Exercise description - Repeat exactly, and only, the lines below starting at the line that contains "Zr6Si2P (space group" and ending at the line that contains "La6Os2PtBr3 (space group", inclusive of both.

┌────────

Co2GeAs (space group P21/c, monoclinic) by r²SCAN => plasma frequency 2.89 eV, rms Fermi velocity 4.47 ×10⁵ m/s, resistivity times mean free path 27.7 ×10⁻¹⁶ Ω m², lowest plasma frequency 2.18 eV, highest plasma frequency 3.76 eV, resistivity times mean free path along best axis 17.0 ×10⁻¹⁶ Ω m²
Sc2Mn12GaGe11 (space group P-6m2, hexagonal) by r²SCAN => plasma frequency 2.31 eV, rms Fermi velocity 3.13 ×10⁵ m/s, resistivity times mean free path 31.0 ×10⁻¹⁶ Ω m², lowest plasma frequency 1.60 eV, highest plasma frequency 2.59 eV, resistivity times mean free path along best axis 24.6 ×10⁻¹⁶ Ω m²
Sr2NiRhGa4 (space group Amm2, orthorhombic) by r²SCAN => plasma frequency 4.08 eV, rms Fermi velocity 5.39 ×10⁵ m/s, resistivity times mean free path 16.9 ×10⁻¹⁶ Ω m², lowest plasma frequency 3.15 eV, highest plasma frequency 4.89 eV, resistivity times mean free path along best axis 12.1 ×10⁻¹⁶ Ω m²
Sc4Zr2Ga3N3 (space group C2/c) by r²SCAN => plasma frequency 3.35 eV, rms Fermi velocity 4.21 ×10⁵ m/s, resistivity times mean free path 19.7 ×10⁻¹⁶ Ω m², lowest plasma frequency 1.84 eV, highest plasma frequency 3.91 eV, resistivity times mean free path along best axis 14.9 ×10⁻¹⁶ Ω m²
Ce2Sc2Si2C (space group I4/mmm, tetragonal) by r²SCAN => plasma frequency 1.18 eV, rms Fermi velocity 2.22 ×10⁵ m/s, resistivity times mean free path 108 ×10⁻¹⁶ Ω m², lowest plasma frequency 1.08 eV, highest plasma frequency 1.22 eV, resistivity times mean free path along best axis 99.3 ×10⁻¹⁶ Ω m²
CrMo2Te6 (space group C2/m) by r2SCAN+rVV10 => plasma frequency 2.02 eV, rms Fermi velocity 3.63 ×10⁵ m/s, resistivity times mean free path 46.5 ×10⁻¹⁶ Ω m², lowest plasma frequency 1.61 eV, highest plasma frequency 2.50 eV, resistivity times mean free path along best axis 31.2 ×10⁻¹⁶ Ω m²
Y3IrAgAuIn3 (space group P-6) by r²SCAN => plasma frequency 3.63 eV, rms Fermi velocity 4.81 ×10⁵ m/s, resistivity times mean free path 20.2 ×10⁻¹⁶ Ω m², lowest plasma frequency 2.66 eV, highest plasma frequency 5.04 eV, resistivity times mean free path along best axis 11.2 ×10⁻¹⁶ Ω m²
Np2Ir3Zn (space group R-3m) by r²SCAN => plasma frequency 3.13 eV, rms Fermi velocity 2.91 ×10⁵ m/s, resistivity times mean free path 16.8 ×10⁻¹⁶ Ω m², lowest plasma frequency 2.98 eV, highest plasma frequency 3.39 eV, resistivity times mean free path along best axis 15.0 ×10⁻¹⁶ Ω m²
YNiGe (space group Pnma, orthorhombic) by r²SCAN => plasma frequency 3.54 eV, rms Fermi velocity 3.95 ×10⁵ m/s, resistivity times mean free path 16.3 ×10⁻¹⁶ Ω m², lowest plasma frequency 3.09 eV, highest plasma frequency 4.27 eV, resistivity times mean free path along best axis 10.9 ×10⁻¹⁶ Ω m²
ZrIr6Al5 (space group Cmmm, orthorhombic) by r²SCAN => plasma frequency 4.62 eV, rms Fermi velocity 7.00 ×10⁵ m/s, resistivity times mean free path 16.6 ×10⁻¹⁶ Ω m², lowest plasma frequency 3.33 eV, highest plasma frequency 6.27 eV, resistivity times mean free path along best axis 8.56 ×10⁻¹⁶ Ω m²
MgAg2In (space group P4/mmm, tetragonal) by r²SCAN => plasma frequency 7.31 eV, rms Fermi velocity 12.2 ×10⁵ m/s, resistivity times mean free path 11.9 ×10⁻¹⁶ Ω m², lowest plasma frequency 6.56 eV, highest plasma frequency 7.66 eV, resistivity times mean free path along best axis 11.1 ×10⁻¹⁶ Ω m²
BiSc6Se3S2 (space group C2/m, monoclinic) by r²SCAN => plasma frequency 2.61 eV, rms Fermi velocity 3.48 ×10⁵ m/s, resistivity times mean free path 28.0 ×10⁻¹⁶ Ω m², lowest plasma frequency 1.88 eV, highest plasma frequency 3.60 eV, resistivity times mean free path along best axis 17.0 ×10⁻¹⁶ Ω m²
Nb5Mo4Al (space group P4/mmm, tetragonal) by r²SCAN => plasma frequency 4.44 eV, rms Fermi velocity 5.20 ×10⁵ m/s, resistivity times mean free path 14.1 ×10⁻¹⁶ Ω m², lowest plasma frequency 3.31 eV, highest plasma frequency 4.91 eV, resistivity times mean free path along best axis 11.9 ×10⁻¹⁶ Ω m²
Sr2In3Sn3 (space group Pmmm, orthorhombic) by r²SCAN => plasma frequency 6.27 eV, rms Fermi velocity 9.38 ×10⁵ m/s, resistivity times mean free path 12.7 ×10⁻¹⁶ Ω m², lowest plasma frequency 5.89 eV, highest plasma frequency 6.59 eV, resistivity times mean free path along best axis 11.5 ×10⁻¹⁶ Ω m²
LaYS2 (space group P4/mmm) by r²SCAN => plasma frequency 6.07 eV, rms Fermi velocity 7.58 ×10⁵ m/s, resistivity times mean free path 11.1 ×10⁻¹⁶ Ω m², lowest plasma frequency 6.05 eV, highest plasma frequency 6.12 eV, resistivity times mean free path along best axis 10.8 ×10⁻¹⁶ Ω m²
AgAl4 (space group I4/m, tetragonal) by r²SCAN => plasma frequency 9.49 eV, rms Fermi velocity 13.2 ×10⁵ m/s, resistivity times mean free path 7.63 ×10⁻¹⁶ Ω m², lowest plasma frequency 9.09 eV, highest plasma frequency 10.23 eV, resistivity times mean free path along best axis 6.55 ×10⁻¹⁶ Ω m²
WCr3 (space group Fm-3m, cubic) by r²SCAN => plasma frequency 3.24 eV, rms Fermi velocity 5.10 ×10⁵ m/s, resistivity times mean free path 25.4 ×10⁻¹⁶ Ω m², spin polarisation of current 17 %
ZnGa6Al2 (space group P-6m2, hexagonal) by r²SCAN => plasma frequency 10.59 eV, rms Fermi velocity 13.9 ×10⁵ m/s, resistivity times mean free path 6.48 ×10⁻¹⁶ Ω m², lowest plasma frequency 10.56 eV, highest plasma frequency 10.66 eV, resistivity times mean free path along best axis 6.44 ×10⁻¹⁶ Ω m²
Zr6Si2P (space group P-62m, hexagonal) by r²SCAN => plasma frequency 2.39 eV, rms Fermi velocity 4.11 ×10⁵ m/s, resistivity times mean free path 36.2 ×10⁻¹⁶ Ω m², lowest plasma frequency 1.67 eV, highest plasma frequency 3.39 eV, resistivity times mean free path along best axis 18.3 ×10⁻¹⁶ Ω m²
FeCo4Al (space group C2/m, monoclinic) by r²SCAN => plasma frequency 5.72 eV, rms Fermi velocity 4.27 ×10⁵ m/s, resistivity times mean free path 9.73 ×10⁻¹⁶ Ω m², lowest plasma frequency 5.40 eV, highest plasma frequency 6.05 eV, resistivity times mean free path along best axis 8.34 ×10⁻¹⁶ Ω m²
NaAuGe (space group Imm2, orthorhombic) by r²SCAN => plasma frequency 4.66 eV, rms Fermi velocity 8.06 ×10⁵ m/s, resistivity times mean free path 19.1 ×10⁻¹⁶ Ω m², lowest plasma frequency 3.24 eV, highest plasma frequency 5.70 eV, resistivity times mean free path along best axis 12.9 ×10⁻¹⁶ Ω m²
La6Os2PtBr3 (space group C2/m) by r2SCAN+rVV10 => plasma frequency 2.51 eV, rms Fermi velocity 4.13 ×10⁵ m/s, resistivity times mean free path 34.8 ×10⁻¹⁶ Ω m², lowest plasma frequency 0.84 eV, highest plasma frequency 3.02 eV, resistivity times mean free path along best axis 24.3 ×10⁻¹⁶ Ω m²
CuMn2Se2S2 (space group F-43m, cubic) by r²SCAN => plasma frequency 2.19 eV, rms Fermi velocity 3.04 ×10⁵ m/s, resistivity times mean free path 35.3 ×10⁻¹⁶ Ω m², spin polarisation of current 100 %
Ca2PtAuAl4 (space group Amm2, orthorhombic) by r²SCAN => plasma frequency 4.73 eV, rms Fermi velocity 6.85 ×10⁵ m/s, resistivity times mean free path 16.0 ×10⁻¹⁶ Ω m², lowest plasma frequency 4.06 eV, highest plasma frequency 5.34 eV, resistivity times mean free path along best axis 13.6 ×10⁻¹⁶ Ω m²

└────────
┌────────

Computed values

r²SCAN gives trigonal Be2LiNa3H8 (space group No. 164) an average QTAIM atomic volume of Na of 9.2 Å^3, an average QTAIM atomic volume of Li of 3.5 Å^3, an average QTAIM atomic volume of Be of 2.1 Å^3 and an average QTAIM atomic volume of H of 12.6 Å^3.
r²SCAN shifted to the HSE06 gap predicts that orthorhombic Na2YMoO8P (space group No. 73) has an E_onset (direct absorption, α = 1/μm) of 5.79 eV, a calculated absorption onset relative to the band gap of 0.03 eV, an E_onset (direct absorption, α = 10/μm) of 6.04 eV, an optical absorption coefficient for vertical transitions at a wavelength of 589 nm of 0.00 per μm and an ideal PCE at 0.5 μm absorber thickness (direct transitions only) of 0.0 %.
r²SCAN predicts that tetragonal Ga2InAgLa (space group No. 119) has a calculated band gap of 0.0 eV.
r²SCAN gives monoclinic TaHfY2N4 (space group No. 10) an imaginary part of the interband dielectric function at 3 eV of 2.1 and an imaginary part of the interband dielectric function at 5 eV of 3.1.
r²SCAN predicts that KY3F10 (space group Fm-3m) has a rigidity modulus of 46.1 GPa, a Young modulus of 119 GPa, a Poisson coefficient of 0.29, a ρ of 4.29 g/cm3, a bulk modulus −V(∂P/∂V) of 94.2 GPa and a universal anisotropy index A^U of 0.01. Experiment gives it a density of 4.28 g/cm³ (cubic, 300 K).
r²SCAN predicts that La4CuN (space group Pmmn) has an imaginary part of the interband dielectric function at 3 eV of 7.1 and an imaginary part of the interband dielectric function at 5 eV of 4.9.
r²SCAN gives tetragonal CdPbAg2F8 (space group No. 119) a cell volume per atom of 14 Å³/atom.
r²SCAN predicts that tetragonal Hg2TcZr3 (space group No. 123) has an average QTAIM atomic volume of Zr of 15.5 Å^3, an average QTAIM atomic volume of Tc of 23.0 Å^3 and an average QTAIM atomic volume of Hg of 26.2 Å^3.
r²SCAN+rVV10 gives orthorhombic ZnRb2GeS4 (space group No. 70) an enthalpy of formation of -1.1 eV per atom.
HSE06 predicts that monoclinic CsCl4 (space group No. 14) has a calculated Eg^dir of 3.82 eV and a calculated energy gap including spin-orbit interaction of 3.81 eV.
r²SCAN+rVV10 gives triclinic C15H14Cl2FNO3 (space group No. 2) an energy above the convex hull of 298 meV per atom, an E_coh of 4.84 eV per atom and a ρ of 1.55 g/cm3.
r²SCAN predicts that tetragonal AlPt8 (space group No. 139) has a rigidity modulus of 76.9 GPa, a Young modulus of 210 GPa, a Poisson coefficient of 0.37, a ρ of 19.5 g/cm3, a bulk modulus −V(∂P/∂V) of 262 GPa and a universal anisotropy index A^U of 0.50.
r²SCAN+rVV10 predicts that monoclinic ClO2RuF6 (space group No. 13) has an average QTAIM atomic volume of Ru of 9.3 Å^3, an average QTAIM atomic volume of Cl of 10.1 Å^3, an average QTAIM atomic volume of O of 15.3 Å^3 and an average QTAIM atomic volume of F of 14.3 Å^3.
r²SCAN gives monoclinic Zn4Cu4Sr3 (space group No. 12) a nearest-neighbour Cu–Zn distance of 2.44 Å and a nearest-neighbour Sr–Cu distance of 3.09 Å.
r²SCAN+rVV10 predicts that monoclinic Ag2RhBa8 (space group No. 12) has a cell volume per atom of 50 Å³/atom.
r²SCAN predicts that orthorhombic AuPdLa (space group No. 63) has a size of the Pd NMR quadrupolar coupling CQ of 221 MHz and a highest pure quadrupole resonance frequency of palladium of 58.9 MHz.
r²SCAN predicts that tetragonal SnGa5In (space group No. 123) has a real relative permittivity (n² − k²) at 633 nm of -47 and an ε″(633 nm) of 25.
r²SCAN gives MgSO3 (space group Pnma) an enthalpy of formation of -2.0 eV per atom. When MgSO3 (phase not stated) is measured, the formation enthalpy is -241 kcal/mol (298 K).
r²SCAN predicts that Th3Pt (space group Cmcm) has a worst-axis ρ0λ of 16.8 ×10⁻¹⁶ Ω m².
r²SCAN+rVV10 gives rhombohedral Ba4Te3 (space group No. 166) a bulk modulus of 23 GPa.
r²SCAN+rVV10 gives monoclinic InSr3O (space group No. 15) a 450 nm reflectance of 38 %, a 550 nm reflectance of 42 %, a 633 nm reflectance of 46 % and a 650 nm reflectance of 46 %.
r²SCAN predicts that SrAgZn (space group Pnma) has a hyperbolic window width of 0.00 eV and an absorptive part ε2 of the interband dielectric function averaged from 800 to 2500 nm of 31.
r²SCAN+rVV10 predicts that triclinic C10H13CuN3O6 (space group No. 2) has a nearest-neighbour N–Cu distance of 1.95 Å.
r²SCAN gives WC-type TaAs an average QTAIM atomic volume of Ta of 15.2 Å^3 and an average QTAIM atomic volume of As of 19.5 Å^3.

└────────

Reply to the task -
Zr6Si2P (space group P-62m, hexagonal) by r²SCAN => plasma frequency 2.39 eV, rms Fermi velocity 4.11 ×10⁵ m/s, resistivity times mean free path 36.2 ×10⁻¹⁶ Ω m², lowest plasma frequency 1.67 eV, highest plasma frequency 3.39 eV, resistivity times mean free path along best axis 18.3 ×10⁻¹⁶ Ω m²
FeCo4Al (space group C2/m, monoclinic) by r²SCAN => plasma frequency 5.72 eV, rms Fermi velocity 4.27 ×10⁵ m/s, resistivity times mean free path 9.73 ×10⁻¹⁶ Ω m², lowest plasma frequency 5.40 eV, highest plasma frequency 6.05 eV, resistivity times mean free path along best axis 8.34 ×10⁻¹⁶ Ω m²
NaAuGe (space group Imm2, orthorhombic) by r²SCAN => plasma frequency 4.66 eV, rms Fermi velocity 8.06 ×10⁵ m/s, resistivity times mean free path 19.1 ×10⁻¹⁶ Ω m², lowest plasma frequency 3.24 eV, highest plasma frequency 5.70 eV, resistivity times mean free path along best axis 12.9 ×10⁻¹⁶ Ω m²
La6Os2PtBr3 (space group C2/m) by r2SCAN+rVV10 => plasma frequency 2.51 eV, rms Fermi velocity 4.13 ×10⁵ m/s, resistivity times mean free path 34.8 ×10⁻¹⁶ Ω m², lowest plasma frequency 0.84 eV, highest plasma frequency 3.02 eV, resistivity times mean free path along best axis 24.3 ×10⁻¹⁶ Ω m²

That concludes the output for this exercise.